After locating the line that contains "A: The zero-frequency electronic refractive index is 1.60, the" in the data below, set down exactly that line and each one after it through the line that contains "Sr2CaMoO6 in Fm-3m.", and nothing more.

++++ Records for the task

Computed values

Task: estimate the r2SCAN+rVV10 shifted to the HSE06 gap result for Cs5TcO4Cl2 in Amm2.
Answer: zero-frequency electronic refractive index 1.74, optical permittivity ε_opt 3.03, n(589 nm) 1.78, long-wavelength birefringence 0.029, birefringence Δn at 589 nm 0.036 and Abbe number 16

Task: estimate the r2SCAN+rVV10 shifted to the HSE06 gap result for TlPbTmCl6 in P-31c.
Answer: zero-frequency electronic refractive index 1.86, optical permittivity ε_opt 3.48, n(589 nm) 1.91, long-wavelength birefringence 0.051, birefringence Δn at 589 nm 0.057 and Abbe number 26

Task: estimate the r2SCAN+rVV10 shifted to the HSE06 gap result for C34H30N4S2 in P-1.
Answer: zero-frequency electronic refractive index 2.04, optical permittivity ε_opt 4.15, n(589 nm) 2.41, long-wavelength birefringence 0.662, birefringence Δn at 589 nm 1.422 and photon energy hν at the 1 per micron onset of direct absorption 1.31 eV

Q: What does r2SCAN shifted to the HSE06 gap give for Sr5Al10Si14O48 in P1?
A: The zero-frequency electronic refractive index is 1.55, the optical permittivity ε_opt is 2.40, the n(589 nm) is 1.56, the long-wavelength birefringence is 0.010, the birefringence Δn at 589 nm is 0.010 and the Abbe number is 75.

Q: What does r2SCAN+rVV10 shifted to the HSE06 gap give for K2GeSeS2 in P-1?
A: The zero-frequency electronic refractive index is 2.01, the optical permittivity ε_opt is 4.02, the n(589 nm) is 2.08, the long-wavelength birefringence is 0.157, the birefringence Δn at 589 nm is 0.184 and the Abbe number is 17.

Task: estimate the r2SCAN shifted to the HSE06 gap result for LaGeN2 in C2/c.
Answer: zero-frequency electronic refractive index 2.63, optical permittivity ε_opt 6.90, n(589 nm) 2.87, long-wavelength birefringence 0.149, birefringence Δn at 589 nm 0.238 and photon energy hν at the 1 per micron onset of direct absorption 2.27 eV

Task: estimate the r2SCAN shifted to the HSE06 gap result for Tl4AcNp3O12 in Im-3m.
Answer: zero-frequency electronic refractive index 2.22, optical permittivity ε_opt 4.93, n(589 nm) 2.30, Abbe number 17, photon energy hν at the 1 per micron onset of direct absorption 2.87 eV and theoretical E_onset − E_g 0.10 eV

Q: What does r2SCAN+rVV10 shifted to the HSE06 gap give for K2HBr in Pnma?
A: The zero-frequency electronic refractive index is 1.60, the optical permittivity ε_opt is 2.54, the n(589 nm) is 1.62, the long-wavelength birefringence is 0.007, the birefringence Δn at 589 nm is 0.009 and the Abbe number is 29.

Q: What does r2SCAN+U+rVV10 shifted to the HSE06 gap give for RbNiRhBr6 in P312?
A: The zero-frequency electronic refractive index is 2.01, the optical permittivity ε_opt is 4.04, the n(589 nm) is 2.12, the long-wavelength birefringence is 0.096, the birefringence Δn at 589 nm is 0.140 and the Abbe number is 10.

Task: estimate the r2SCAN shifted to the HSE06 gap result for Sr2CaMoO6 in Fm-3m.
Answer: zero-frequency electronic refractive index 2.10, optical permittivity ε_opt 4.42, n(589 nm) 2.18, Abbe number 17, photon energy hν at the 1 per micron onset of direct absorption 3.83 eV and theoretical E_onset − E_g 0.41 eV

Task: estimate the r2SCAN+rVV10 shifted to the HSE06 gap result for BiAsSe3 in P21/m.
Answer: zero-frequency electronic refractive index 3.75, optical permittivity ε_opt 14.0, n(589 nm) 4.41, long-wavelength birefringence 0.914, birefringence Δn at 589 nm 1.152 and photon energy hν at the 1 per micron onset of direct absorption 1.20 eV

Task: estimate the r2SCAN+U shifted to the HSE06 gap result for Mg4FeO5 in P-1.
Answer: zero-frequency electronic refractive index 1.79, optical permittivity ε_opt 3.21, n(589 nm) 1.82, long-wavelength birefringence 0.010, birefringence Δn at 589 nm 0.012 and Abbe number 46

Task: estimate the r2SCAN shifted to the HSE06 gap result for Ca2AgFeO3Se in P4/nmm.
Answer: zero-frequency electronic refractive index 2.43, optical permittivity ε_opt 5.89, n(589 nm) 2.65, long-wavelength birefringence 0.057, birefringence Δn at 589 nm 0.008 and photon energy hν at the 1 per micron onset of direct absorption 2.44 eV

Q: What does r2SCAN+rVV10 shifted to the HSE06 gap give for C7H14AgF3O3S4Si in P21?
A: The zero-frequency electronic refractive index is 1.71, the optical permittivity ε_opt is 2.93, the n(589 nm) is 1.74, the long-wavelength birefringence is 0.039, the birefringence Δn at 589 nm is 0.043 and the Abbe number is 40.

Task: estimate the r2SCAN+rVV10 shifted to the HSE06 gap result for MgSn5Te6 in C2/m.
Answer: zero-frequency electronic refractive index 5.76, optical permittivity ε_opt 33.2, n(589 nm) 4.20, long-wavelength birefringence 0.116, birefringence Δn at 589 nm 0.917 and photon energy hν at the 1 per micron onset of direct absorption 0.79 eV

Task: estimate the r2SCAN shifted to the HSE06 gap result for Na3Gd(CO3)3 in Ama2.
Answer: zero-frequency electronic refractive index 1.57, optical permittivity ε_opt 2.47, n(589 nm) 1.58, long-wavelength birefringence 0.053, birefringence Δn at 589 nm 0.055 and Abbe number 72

++++++++
++++ Records for the task

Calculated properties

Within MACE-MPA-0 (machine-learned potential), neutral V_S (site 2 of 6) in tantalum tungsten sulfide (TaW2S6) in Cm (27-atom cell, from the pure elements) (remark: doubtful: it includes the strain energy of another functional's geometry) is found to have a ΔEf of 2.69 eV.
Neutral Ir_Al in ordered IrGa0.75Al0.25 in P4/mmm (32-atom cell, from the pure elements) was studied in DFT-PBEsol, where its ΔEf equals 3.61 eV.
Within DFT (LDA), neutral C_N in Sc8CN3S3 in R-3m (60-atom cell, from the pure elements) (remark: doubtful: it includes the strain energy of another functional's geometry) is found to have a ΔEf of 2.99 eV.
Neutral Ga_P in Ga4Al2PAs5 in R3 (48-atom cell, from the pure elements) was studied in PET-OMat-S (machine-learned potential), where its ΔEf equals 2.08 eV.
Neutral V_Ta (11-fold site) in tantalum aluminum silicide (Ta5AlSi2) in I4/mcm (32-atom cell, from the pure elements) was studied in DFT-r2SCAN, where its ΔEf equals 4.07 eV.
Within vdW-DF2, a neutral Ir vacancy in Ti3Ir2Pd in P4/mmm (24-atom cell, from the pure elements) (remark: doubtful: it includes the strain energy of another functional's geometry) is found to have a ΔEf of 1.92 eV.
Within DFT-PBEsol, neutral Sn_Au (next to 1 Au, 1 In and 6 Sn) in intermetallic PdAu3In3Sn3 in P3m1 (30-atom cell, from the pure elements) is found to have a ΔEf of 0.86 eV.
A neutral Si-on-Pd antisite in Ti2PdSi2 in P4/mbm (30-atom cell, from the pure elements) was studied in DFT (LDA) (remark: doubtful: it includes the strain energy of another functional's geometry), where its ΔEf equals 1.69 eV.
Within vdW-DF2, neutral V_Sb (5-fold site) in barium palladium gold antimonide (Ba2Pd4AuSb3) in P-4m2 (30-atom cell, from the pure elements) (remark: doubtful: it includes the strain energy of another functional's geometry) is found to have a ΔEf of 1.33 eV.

++++++++
++++ Records for the task

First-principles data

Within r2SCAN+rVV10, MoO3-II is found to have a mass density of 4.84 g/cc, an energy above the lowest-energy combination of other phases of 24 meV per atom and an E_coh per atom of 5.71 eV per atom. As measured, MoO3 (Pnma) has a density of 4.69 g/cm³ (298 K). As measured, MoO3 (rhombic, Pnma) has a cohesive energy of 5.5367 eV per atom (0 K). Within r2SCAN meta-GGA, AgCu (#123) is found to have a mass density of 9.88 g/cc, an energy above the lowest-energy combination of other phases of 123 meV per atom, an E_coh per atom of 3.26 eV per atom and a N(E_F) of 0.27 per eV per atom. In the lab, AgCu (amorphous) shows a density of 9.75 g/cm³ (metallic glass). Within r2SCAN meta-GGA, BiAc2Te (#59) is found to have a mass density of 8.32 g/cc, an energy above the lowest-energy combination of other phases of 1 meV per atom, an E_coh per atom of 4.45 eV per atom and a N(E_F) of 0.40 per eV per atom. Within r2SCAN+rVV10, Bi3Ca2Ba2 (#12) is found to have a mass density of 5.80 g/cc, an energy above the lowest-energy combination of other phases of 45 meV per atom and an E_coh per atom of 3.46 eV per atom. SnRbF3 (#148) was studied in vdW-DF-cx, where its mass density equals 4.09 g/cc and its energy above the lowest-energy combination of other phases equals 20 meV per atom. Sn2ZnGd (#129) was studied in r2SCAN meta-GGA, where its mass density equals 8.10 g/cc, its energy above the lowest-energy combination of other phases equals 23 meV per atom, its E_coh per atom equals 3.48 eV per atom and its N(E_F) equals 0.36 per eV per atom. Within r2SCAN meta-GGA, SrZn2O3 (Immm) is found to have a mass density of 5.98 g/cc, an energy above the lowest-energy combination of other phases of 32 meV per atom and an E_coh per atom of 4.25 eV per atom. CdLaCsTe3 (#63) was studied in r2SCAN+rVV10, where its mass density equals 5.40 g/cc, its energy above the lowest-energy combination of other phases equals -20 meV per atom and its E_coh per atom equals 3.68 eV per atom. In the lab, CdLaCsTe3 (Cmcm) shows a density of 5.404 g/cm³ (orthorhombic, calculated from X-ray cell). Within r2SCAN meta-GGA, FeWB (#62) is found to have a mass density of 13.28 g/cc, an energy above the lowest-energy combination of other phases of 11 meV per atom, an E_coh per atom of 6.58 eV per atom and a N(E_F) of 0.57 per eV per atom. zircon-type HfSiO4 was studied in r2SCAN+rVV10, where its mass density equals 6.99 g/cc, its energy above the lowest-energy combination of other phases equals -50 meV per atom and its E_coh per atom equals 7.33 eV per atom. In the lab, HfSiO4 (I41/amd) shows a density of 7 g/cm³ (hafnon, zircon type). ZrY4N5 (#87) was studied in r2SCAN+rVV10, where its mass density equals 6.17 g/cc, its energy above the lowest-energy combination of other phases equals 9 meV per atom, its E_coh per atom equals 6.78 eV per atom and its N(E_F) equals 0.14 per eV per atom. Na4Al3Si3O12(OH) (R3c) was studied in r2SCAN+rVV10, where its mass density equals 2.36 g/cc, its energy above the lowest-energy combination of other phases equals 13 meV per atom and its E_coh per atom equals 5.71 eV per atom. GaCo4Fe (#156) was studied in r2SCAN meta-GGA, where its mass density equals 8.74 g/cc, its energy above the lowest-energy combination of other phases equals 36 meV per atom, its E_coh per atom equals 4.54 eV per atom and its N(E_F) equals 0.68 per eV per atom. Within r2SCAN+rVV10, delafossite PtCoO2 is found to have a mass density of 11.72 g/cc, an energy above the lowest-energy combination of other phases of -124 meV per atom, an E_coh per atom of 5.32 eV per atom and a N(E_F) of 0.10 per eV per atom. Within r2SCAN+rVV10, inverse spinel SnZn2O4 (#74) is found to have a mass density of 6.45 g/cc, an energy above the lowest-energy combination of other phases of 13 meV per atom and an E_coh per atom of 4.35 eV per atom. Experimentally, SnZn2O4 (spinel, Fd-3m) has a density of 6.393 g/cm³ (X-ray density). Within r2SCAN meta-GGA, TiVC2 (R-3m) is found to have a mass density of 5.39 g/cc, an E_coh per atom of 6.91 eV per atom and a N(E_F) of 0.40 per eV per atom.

++++++++

Answer below.
A: The zero-frequency electronic refractive index is 1.60, the optical permittivity ε_opt is 2.54, the n(589 nm) is 1.62, the long-wavelength birefringence is 0.007, the birefringence Δn at 589 nm is 0.009 and the Abbe number is 29.

Q: What does r2SCAN+U+rVV10 shifted to the HSE06 gap give for RbNiRhBr6 in P312?
A: The zero-frequency electronic refractive index is 2.01, the optical permittivity ε_opt is 4.04, the n(589 nm) is 2.12, the long-wavelength birefringence is 0.096, the birefringence Δn at 589 nm is 0.140 and the Abbe number is 10.

Task: estimate the r2SCAN shifted to the HSE06 gap result for Sr2CaMoO6 in Fm-3m.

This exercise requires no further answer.